WORK ORDER: Will you return, word for word, only the lines from the top of the data below down to and including the one with "1590 eV Å²."?

Dataset excerpts
····················

With scalar-relativistic r2SCAN, we obtain for an isolated pair of neutral Fe and Hf atoms (lowest electronic state found, classical scattering by the repulsive part of the potential, Hf striking Fe at rest, by laboratory energy) (remark: not checked against measurements) a nuclear stopping cross section (at 420 eV) of 574 eV Å², a nuclear stopping cross section (at 1259 eV) of 1160 eV Å², a nuclear stopping cross section (at 4196 eV) of 2290 eV Å² and a nuclear stopping cross section (at 12589 eV) of 3820 eV Å².

Calculations on a pair of neutral Ar and Pt atoms in vacuum (platinum projectile, argon target at rest, energies in the laboratory system, classical scattering by the repulsive branch of the lowest state identified) with scalar-relativistic r2SCAN (remark: not checked against measurements) yield a nuclear stopping cross section (at 588 eV) of 695 eV Å², a nuclear stopping cross section (at 1765 eV) of 1320 eV Å², a nuclear stopping cross section (at 5883 eV) of 2440 eV Å² and a nuclear stopping cross section (at 17650 eV) of 3790 eV Å².

Calculations on a pair of neutral Ru and Ir atoms in vacuum (ruthenium projectile, iridium target at rest, energies in the laboratory system, classical scattering by the repulsive branch of the lowest state identified) with scalar-relativistic r2SCAN (remark: not checked against measurements) yield a nuclear stopping cross section (at 153 eV) of 332 eV Å², a nuclear stopping cross section (at 458 eV) of 686 eV Å², a nuclear stopping cross section (at 1526 eV) of 1380 eV Å² and a nuclear stopping cross section (at 4577 eV) of 2340 eV Å².

With scalar-relativistic r2SCAN, we obtain for an isolated pair of neutral Co and In atoms (lowest electronic state found, classical scattering by the repulsive part of the potential, Co striking In at rest, by laboratory energy) (remark: not checked against measurements) a nuclear stopping cross section (at 151 eV) of 295 eV Å², a nuclear stopping cross section (at 454 eV) of 551 eV Å², a nuclear stopping cross section (at 1513 eV) of 983 eV Å² and a nuclear stopping cross section (at 4540 eV) of 1590 eV Å².

With scalar-relativistic r2SCAN, we obtain for a pair of neutral Sn and Ir atoms in vacuum (iridium projectile, tin target at rest, energies in the laboratory system, classical scattering by the repulsive branch of the lowest state identified) (remark: not checked against measurements) a nuclear stopping cross section (at 262 eV) of 691 eV Å², a nuclear stopping cross section (at 786 eV) of 1370 eV Å², a nuclear stopping cross section (at 2619 eV) of 2640 eV Å² and a nuclear stopping cross section (at 7858 eV) of 4470 eV Å².

Calculations on an isolated pair of neutral P and Mo atoms (lowest electronic state found, classical scattering by the repulsive part of the potential, Mo striking P at rest, by laboratory energy) with scalar-relativistic r2SCAN (remark: not checked against measurements) yield a nuclear stopping cross section (at 410 eV) of 575 eV Å², a nuclear stopping cross section (at 1229 eV) of 1050 eV Å², a nuclear stopping cross section (at 4098 eV) of 1720 eV Å² and a nuclear stopping cross section (at 12293 eV) of 2480 eV Å².

With scalar-relativistic r2SCAN, we obtain for a pair of neutral Ru and Bi atoms in vacuum (bismuth projectile, ruthenium target at rest, energies in the laboratory system, classical scattering by the repulsive branch of the lowest state identified) (remark: not checked against measurements) a nuclear stopping cross section (at 307 eV) of 780 eV Å², a nuclear stopping cross section (at 920 eV) of 1520 eV Å², a nuclear stopping cross section (at 3068 eV) of 2900 eV Å² and a nuclear stopping cross section (at 9203 eV) of 4880 eV Å².

Calculations on an isolated pair of neutral Mg and Mn atoms (lowest electronic state found, classical scattering by the repulsive part of the potential, Mn striking Mg at rest, by laboratory energy) with scalar-relativistic r2SCAN (remark: not checked against measurements) yield a nuclear stopping cross section (at 326 eV) of 409 eV Å², a nuclear stopping cross section (at 978 eV) of 683 eV Å², a nuclear stopping cross section (at 3260 eV) of 1030 eV Å² and a nuclear stopping cross section (at 9781 eV) of 1410 eV Å².

Calculations on an isolated pair of neutral Cd and W atoms (lowest electronic state found, classical scattering by the repulsive part of the potential, Cd striking W at rest, by laboratory energy) with scalar-relativistic r2SCAN (remark: not checked against measurements) yield a nuclear stopping cross section (at 161 eV) of 408 eV Å², a nuclear stopping cross section (at 483 eV) of 787 eV Å², a nuclear stopping cross section (at 1611 eV) of 1530 eV Å² and a nuclear stopping cross section (at 4834 eV) of 2600 eV Å².

Calculations on a pair of neutral Te and Xe atoms in vacuum (tellurium projectile, xenon target at rest, energies in the laboratory system, classical scattering by the repulsive branch of the lowest state identified) with scalar-relativistic r2SCAN (remark: not checked against measurements) yield a nuclear stopping cross section (at 197 eV) of 625 eV Å², a nuclear stopping cross section (at 592 eV) of 1160 eV Å², a nuclear stopping cross section (at 1972 eV) of 2150 eV Å² and a nuclear stopping cross section (at 5916 eV) of 3400 eV Å².

Calculations on a pair of neutral S and Au atoms in vacuum (gold projectile, sulfur target at rest, energies in the laboratory system, classical scattering by the repulsive branch of the lowest state identified) with scalar-relativistic r2SCAN (remark: not checked against measurements) yield a nuclear stopping cross section (at 714 eV) of 699 eV Å², a nuclear stopping cross section (at 2143 eV) of 1340 eV Å², a nuclear stopping cross section (at 7144 eV) of 2440 eV Å² and a nuclear stopping cross section (at 21431 eV) of 3730 eV Å².

With scalar-relativistic r2SCAN, we obtain for a pair of neutral Al and Cl atoms in vacuum (chlorine projectile, aluminum target at rest, energies in the laboratory system, classical scattering by the repulsive branch of the lowest state identified) (remark: not checked against measurements) a nuclear stopping cross section (at 231 eV) of 344 eV Å², a nuclear stopping cross section (at 694 eV) of 538 eV Å², a nuclear stopping cross section (at 2314 eV) of 814 eV Å² and a nuclear stopping cross section (at 6942 eV) of 998 eV Å².

Calculations on a pair of neutral O and Ge atoms in vacuum (germanium projectile, oxygen target at rest, energies in the laboratory system, classical scattering by the repulsive branch of the lowest state identified) with scalar-relativistic r2SCAN (remark: not checked against measurements) yield a nuclear stopping cross section (at 554 eV) of 395 eV Å², a nuclear stopping cross section (at 1662 eV) of 688 eV Å², a nuclear stopping cross section (at 5540 eV) of 1080 eV Å² and a nuclear stopping cross section (at 16619 eV) of 1460 eV Å².

Calculations on a pair of neutral O and Hg atoms in vacuum (oxygen projectile, mercury target at rest, energies in the laboratory system, classical scattering by the repulsive branch of the lowest state identified) with scalar-relativistic r2SCAN (remark: not checked against measurements) yield a nuclear stopping cross section (at 108 eV) of 46.1 eV Å², a nuclear stopping cross section (at 324 eV) of 84.5 eV Å², a nuclear stopping cross section (at 1080 eV) of 146 eV Å² and a nuclear stopping cross section (at 3239 eV) of 213 eV Å².

Calculations on a pair of neutral C and Ti atoms in vacuum (titanium projectile, carbon target at rest, energies in the laboratory system, classical scattering by the repulsive branch of the lowest state identified) with scalar-relativistic r2SCAN (remark: not checked against measurements) yield a nuclear stopping cross section (at 499 eV) of 301 eV Å², a nuclear stopping cross section (at 1496 eV) of 524 eV Å², a nuclear stopping cross section (at 4985 eV) of 758 eV Å² and a nuclear stopping cross section (at 14956 eV) of 900 eV Å².

With scalar-relativistic r2SCAN, we obtain for a pair of neutral Se and Kr atoms in vacuum (selenium projectile, krypton target at rest, energies in the laboratory system, classical scattering by the repulsive branch of the lowest state identified) (remark: not checked against measurements) a nuclear stopping cross section (at 194 eV) of 440 eV Å², a nuclear stopping cross section (at 583 eV) of 797 eV Å², a nuclear stopping cross section (at 1942 eV) of 1410 eV Å² and a nuclear stopping cross section (at 5827 eV) of 2220 eV Å².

····················

SOLUTION FOR THIS TASK:
With scalar-relativistic r2SCAN, we obtain for an isolated pair of neutral Fe and Hf atoms (lowest electronic state found, classical scattering by the repulsive part of the potential, Hf striking Fe at rest, by laboratory energy) (remark: not checked against measurements) a nuclear stopping cross section (at 420 eV) of 574 eV Å², a nuclear stopping cross section (at 1259 eV) of 1160 eV Å², a nuclear stopping cross section (at 4196 eV) of 2290 eV Å² and a nuclear stopping cross section (at 12589 eV) of 3820 eV Å².

Calculations on a pair of neutral Ar and Pt atoms in vacuum (platinum projectile, argon target at rest, energies in the laboratory system, classical scattering by the repulsive branch of the lowest state identified) with scalar-relativistic r2SCAN (remark: not checked against measurements) yield a nuclear stopping cross section (at 588 eV) of 695 eV Å², a nuclear stopping cross section (at 1765 eV) of 1320 eV Å², a nuclear stopping cross section (at 5883 eV) of 2440 eV Å² and a nuclear stopping cross section (at 17650 eV) of 3790 eV Å².

Calculations on a pair of neutral Ru and Ir atoms in vacuum (ruthenium projectile, iridium target at rest, energies in the laboratory system, classical scattering by the repulsive branch of the lowest state identified) with scalar-relativistic r2SCAN (remark: not checked against measurements) yield a nuclear stopping cross section (at 153 eV) of 332 eV Å², a nuclear stopping cross section (at 458 eV) of 686 eV Å², a nuclear stopping cross section (at 1526 eV) of 1380 eV Å² and a nuclear stopping cross section (at 4577 eV) of 2340 eV Å².

With scalar-relativistic r2SCAN, we obtain for an isolated pair of neutral Co and In atoms (lowest electronic state found, classical scattering by the repulsive part of the potential, Co striking In at rest, by laboratory energy) (remark: not checked against measurements) a nuclear stopping cross section (at 151 eV) of 295 eV Å², a nuclear stopping cross section (at 454 eV) of 551 eV Å², a nuclear stopping cross section (at 1513 eV) of 983 eV Å² and a nuclear stopping cross section (at 4540 eV) of 1590 eV Å².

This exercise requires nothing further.